▶ _Task description_: Find every line in the records below that contains the word "interface", and copy each such line.

▶ _Data excerpts_:
──────────────────────────────
* PdIn on β-Ga2O3(100): ML-r²SCAN with HSE06 band edges (remark: this method failed a lab check) barrier height ΦBn 0.48 eV
* Rh₂PdGe₂ [Im3̄m]: ML-r²SCAN formation energy per atom -0.43 eV per atom
* CsNbB₂O₆ [Pmn2₁], titanium substitutional on niobium, at the defect's most favorable μ limit: ML-r²SCAN with HSE06 band edges (remark: further charges may be stable) formation energy (EF = Eg/2) 0.23 eV
* Im-3m Nb(111) on Fm-3m RbF(100): ML-r²SCAN+rVV10 with HSE06 band edges (remark: this method failed a lab check) barrier height ΦBn 0.89 eV
* Hf₃Sn₂Au₃ [P6̄m2]: ML-GGA-PBEsol estimated bandgap energy 0.00 eV
* P4/ncc tristrontium silicate (101) on R3̄c titanium(III) oxide (0001): ML-r²SCAN+rVV10 (remark: this method failed a lab check) work of interfacial separation 1.95 J/m^2
* Nb₁₂Bi₃Sb [Pmmm]: ML-r²SCAN estimated bandgap energy 0.00 eV
* CaAl₂Te₄(101̄4) surface [R3̄m]: ML-r²SCAN+rVV10 surface energy σ 0.36 J/m^2
* a-Si–Zr–W–Ca–O (12.9 at.% Si, 11.6 at.% Zr, 4.6 at.% W, 4 at.% Ca and 66.9 at.% O): ML-r²SCAN+rVV10 (remark: a learned potential made the glass) elastic modulus 72 GPa
* Co(0001) on SrF2(111) (fluorite structure): ML-r²SCAN+rVV10 (remark: this method failed a lab check) work of separation (WoS) 0.50 J/m^2
* PbTi₀.₇₅Zr₀.₂₅O₃/calcium hafnate heterojunction, (001) orientation, at the in-plane lattice constant of PbHfO₃: an ML model of a dielectric-dependent hybrid with spin–orbit coupling (remark: this method failed a lab check) conduction-band offset (CaHfO₃ minus PbZr₀.₂₅Ti₀.₇₅O₃) 2.79 eV
* Gd2SnBr2 [P-3m1]: ML-r²SCAN+rVV10 formation energy per atom -1.54 eV per atom
* K₃Rb₃P₂ [P2₁]: ML-r²SCAN+rVV10 B0 14.2 GPa
* Zr₅Te₈(0001) surface [R3̄m]: ML-r²SCAN+rVV10 E_vac − EF 3.69 eV
* La3(BO3)S3 [P-1]: ML-r²SCAN electron effective mass 0.79 m0
* largely disordered LuW/hafnium silicate, interfacial oxygen 4.5 nm⁻²: ML-r²SCAN (remark: a learned potential made the glass) unrelaxed Wad 3.04 J/m^2
* titanium aluminum carbide 312 on top of Ga₂AsSb (110): ML-r²SCAN interface energy -0.66 J/m^2
* AlGa₄As₂P₄ [P1]: ML-HSE estimated bandgap energy 0.00 eV
* N₂₀H₅F₅ [P1̄]: ML-r²SCAN+rVV10 estimated bandgap energy 4.94 eV
* ML zirconium diselenide in contact with thallium (0001): ML-r²SCAN+rVV10 with HSE06 band edges (remark: this method failed a lab check) barrier height ΦBn 0.21 eV
* Li₂TaNbO₄ [Pm], interstitial hydrogen atom: an ML model of the study of a defect (r²SCAN+rVV10, against HSE06's band edges) (remark: further charges may be stable) mid-gap defect formation energy in the most favourable chemical-potential limit 2.40 eV
* BaMg₄Ge₂(001) surface [Cmmm]: ML-r²SCAN surface energy σ 0.76 J/m^2
* HgGa₂GeSb₄ [I4̄]: ML-r²SCAN formation energy per atom -0.05 eV per atom
* Zr3Au on α-Ga2O3(0001): ML-r²SCAN with HSE06 band edges (remark: this method failed a lab check) barrier height ΦBn -0.04 eV
* FrRbSnO₃ [P2₁/m]: ML-r²SCAN direction-averaged coefficient of linear thermal expansion (CLTE) at 300 K 19.0 ppm/K
* Pm-3m KTaO3(110) on I4/mcm Ba3TiS5(001): ML-r²SCAN+rVV10 with HSE06 band edges valence-band offset (KTaO₃ minus Ba₃TiS₅) -2.78 eV
* ML bismuth oxychloride in contact with tantalum carbide (100): ML-r²SCAN+rVV10 work per unit area to rigidly separate the interface 0.48 J/m^2
* Zr₆Pt₇Al₁₆ [Fm3̄m]: ML-r²SCAN B0 158 GPa
* Cmcm aluminum titanate (010) on F4̄3m SiGe (110): ML-r²SCAN+rVV10 (remark: this method failed a lab check) work of interfacial separation 0.99 J/m^2
* R3̄m NaScO₂ (0001)/Ia3̄ thulium oxide (110) interface: ML-r²SCAN+rVV10 with HSE06 band edges (remark: 4f levels left out) valence-band offset (NaScO₂ minus Tm₂O₃) 0.20 eV
* RuAl on InAs(001): ML-r²SCAN with HSE06 band edges (remark: this method failed a lab check) barrier height ΦBn -0.33 eV
* RbCuF3 [Pm-3m]: ML-r²SCAN and HSE06 static εr 6.7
──────────────────────────────
▶ _Solved exercise_:
* titanium aluminum carbide 312 on top of Ga₂AsSb (110): ML-r²SCAN interface energy -0.66 J/m^2
* ML bismuth oxychloride in contact with tantalum carbide (100): ML-r²SCAN+rVV10 work per unit area to rigidly separate the interface 0.48 J/m^2
* R3̄m NaScO₂ (0001)/Ia3̄ thulium oxide (110) interface: ML-r²SCAN+rVV10 with HSE06 band edges (remark: 4f levels left out) valence-band offset (NaScO₂ minus Tm₂O₃) 0.20 eV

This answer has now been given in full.